» **Prompt**
Your answer needs to include each line of the records in which the string "left" can be found.
*** Records for the exercise ***
Ti4Fe2As3 (Amm2), (010) surface, 11.1 Å film by PBEsol+DMFT -> largest long-lived d-shell local moment in the paramagnetic state 2.283 μ_B, largest instantaneous d-shell moment m_inst 2.571 μ_B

Simulation summary

Task: estimate the vdW-DF2 result for trigonal Ni1 Sc3 Zn2 (P-3m1, #164).
Answer: near-Fermi-level density of states (DOS, window half-width ≈ 0.2 eV) 0.791 states/eV per atom

Task: estimate the HISS result for monoclinic Cd3 Se2 Sn2 Te3 (C2/m, #12) (-1.5% equibiaxial strain in (001)).
Answer: near-Fermi-level density of states (DOS, window half-width ≈ 0.2 eV) 0.037 states/eV per atom

Task: estimate the HSE06 hybrid DFT result for tetragonal Pd1 Sb3 Sc2 (P-4m2, #115) (-0.75% equibiaxial strain in (001)).
Answer: near-Fermi-level density of states (DOS, window half-width ≈ 0.2 eV) 0.415 states/eV per atom

Task: estimate the DFT-LDA result for monoclinic Nb7 Ta2 (C2/m, #12).
Answer: near-Fermi-level density of states (DOS, window half-width ≈ 0.2 eV) 1.470 states/eV per atom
Computed values

Crystal	Case	Method	Remark	Al dopant formation energy with α-Al2O3 and H₂O as sources and monoclinic HfO₂ as sink [eV per Al]
m-HfO₂ (001) slab in vacuum (P21/c, 6 cation layers)	2×1 cell, bare, doped with 1 Al for Hf and 1 interstitial H per 53 Å² cell, dopants in the middle layers	one-shot HSE06 on r²SCAN+rVV10 orbitals and geometries	not checked against measurements	0.983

DFT results

[MS0] Fr3KBr4 [Cmmm]: formation energy per atom = -1.92 eV/atom
[rVV10] tetragonal Ni15PtCo4 [P4/mmm] (remark: doubtful: it includes the strain energy of another functional's geometry): formation energy per atom = 0.03 eV/atom
[DFT-PBEsol] trigonal InPt2S3 [P-3m1]: formation energy per atom = -0.48 eV/atom
[PET-MAD-S 1.6 (machine-learned potential)] tetragonal AlPd7Ge2 [I4/mmm]: formation energy per atom = -0.58 eV/atom
[optB88-vdW] tetragonal SnLaMg [P4/nmm]: formation energy per atom = -0.58 eV/atom
[DFT-PBEsol] orthorhombic YAsSe [Pnma]: formation energy per atom = -1.51 eV/atom
[vdW-DF3-opt2] monoclinic ordered Si0.5Ge0.4Sn0.1 [C2] (remark: doubtful: it includes the strain energy of another functional's geometry): formation energy per atom = 0.04 eV/atom
[DFT-r2SCAN] orthorhombic HfUCsTe5 [Pmma]: formation energy per atom = -1.08 eV/atom
[SevenNet-0+D3(BJ) (machine-learned potential)] monoclinic ordered Zn0.5Hg0.5Se [Cm]: formation energy per atom = -0.42 eV/atom
[PET-OMAD-S (machine-learned potential)] orthorhombic Pb2AuPt5La8 [Fmm2]: formation energy per atom = -0.96 eV/atom
[DFT-r2SCAN] orthorhombic SnSrS2 [Pmn21]: formation energy per atom = -1.44 eV/atom
[optB88-vdW] Na2LaYTe3S [Pm] (remark: doubtful: it includes the strain energy of another functional's geometry): formation energy per atom = -1.59 eV/atom
[PET-MAD-S 1.6 (machine-learned potential)] tetragonal ordered Hf2.5Ti0.5Si2 [P4/m]: formation energy per atom = -0.85 eV/atom
[rSCAN] orthorhombic Fe2VTaP2 [Pmn21] (remark: doubtful: it includes the strain energy of another functional's geometry): formation energy per atom = -0.74 eV/atom
[r²SCAN+rVV10] tetragonal Zr2Ge [P4/nmm] (remark: doubtful: it includes the strain energy of another functional's geometry): formation energy per atom = -0.75 eV/atom
[DFT-HSE06] monoclinic LiP [P21/c] (remark: doubtful: it includes the strain energy of another functional's geometry): formation energy per atom = -0.59 eV/atom
[DFT-r2SCAN] triclinic Cd3ZnHg2S2Se4 [P1]: formation energy per atom = -0.61 eV/atom
[optB86b-vdW] Hf3S2Se3Te [Cm] (remark: doubtful: it includes the strain energy of another functional's geometry): formation energy per atom = -1.38 eV/atom
[optB88-vdW] orthorhombic ZrSe5 [Cmcm]: formation energy per atom = -0.73 eV/atom
[r²SCAN+SOC] hexagonal Ag3Te [P63/mmc] (remark: doubtful: it includes the strain energy of another functional's geometry): formation energy per atom = 0.02 eV/atom
[PET-OMat-S (machine-learned potential)] monoclinic Au8Pd8PtRuBa6 [P2]: formation energy per atom = -0.48 eV/atom
[DFT-r2SCAN] BaSr3PBr5 [Imm2]: formation energy per atom = -2.29 eV/atom
[rVV10] trigonal ordered PdSe1.5S0.5 [P-3m1]: formation energy per atom = -0.27 eV/atom
[DFT-r2SCAN] monoclinic Ga3InTe2Se2 [Cm] (remark: doubtful: it includes the strain energy of another functional's geometry): formation energy per atom = -0.50 eV/atom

{"formula": "cubic CsPbF3", "sg": "Pm-3m", "xc": "HSE06@PBE", "computed electronic band gap [eV]": 3.3}
{"formula": "Na6SiS", "sg": "P-6m2", "xc": "PET-OMat-S (machine-learned potential)", "G_Hill [GPa]": 4.15, "polycrystalline Young's modulus (Hill) [GPa]": 11.60, "stiffness matrix element C11 [GPa]": 26.62, "stiffness matrix element C12 [GPa]": 25.13, "stiffness matrix element C13 [GPa]": 7.23, "stiffness matrix element C33 [GPa]": 40.64}
{"formula": "HfZr3O8", "sg": "P-4m2", "case": "under biaxial strain of +1.6% in the (001) plane", "xc": "DFT (PBE)", "volume per atom [Å³/atom]": 12}
{"formula": "ZrReS4", "sg": "P-6m2", "case": "+1% biaxial strain in the (0001) plane", "xc": "LDA+SOC", "electronic density of states near the Fermi level (within about 0.2 eV) [states/eV per atom]": 0.584}
{"formula": "MnSe", "sg": "P63/mmc", "case": "+1.2% biaxial strain in the (11-20) plane", "xc": "MACE-MPA-0 (machine-learned potential)", "remark": "not the ground state", "strain-induced change in total energy [meV atom⁻¹]": 1.707, "mean in-plane stress σ∥ (positive = tensile) [GPa]": 1.128}
{"formula": "BaSr2Ti2SnO9", "sg": "P3m1", "case": "+3% equibiaxial strain in (11-20), other strain components zero", "xc": "rSCAN", "CBM effective mass [mₑ]": 1.64}
{"formula": "GaAl2P3", "sg": "Cc", "xc": "DFT (PBEsol)", "volume per atom [Å³/atom]": 20}
{"formula": "Hf2SnGeO8", "sg": "P2", "xc": "PET-OMat-S (machine-learned potential)", "remark": "without LO-TO splitting", "maximum zone-center phonon frequency (no LO-TO splitting) [cm⁻¹]": 792}
{"formula": "InGaSe2", "sg": "P-6m2", "xc": "PBE+D4", "enthalpy of formation [eV/atom]": -0.5}
{"formula": "hexagonal close-packed Re", "case": "+1.5% equibiaxial strain in (0001), other strain components zero", "xc": "DFT (PBEsol)", "electronic density of states near the Fermi level (within about 0.2 eV) [states/eV per atom]": 0.847, "strain-induced change in total energy [meV atom⁻¹]": 18.75, "mean in-plane stress σ∥ (positive = tensile) [GPa]": 12.97}
{"formula": "KLi2F3", "sg": "Immm", "case": "P = 4.5 GPa", "xc": "PBE+D3(BJ)", "CBM effective mass [mₑ]": 0.67}
{"formula": "hexagonal GeSb4Te7", "sg": "P-3m1", "case": "under biaxial strain of -2% in the (0001) plane", "xc": "rev-vdW-DF2", "unit-cell parameter a [angstrom]": 4.224, "cell length c [angstrom]": 24.12, "density [g/cm^3]": 6.472, "average nearest-neighbor distance [angstrom]": 3.012, "shortest Sb–neighbor distance in the first coordination shell [angstrom]": 3.004, "longest Sb bond length in the first coordination shell [angstrom]": 3.179, "experiment": "unstrained GeSb4Te7 (hexagonal, P-3m1): a = 4.21, c = 23.65 Å; unstrained GeSb4Te7 (trigonal, P-3m1): density = 6.503 g/cm³ (calculated from lattice parameters)"}
{"formula": "Pd4Au3Ag2Cd3", "sg": "P-3m1", "xc": "PET-OMat-S (machine-learned potential)", "remark": "without LO-TO splitting", "maximum zone-center phonon frequency (no LO-TO splitting) [cm⁻¹]": 156}
{"formula": "Ge2Sb2Se2Te3", "sg": "Cm", "xc": "DFT (PBE)", "remark": "doubtful: it includes the strain energy of another functional's geometry", "enthalpy of formation [eV/atom]": -0.1}
{"formula": "InGa3Al2P6", "sg": "Cm", "case": "under biaxial strain of +0.8% in the (100) plane", "xc": "HSE06@PBE", "computed electronic band gap [eV]": 2.1}
{"formula": "anosovite-type Ta3N5", "case": "under biaxial strain of -3.6% in the (001) plane", "xc": "DFT (LDA)", "CBM effective mass [mₑ]": 0.32}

film of Si0.6Y0.4O1.1N0.47 on 4H-SiC by dielectric-dependent PBE0 (remark: a learned potential made the glass) → theoretical Eg of the dielectric 5.73 eV
film of MgTiO3 on GaN by dielectric-dependent PBE0 (remark: a learned potential made the glass) → theoretical Eg of the dielectric 5.24 eV
film of Hf0.8La0.2O1.9 on GaN by dielectric-dependent PBE0 (remark: a learned potential made the glass) → theoretical Eg of the dielectric 6.22 eV
film of Ta0.5Tb0.5O1.71N0.19 on 4H-SiC by dielectric-dependent PBE0 (remark: a learned potential made the glass; 4f levels left out) → theoretical Eg of the dielectric 5.19 eV
film of Al0.6La0.4O1.5 on 4H-SiC by dielectric-dependent PBE0 (remark: a learned potential made the glass) → theoretical Eg of the dielectric 6.32 eV
film of Be2Y2O5 on 4H-SiC by dielectric-dependent PBE0 (remark: a learned potential made the glass) → theoretical Eg of the dielectric 6.58 eV
amorphous Mg0.5Si0.5O0.91N0.39 on 4H-SiC by dielectric-dependent PBE0 (remark: a learned potential made the glass) → theoretical Eg of the dielectric 5.69 eV
amorphous La1O0.91N0.39 on 4H-SiC by dielectric-dependent PBE0 (remark: a learned potential made the glass) → theoretical Eg of the dielectric 2.80 eV
film of Er0.6Sr0.4O1.3 on GaN by dielectric-dependent PBE0 (remark: a learned potential made the glass; 4f levels left out) → theoretical Eg of the dielectric 5.26 eV
film of LaO1.09N0.27 on GaN by dielectric-dependent PBE0 (remark: a learned potential made the glass) → theoretical Eg of the dielectric 3.21 eV
film of Al2Sn2O7 on GaN by dielectric-dependent PBE0 (remark: a learned potential made the glass) → theoretical Eg of the dielectric 4.34 eV
film of Si0.7Mg0.3O1.7 on GaN by dielectric-dependent PBE0 (remark: a learned potential made the glass) → theoretical Eg of the dielectric 8.44 eV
*** End of Records for the exercise ***
» **Answer space**
film of Ta0.5Tb0.5O1.71N0.19 on 4H-SiC by dielectric-dependent PBE0 (remark: a learned potential made the glass; 4f levels left out) → theoretical Eg of the dielectric 5.19 eV
film of Er0.6Sr0.4O1.3 on GaN by dielectric-dependent PBE0 (remark: a learned potential made the glass; 4f levels left out) → theoretical Eg of the dielectric 5.26 eV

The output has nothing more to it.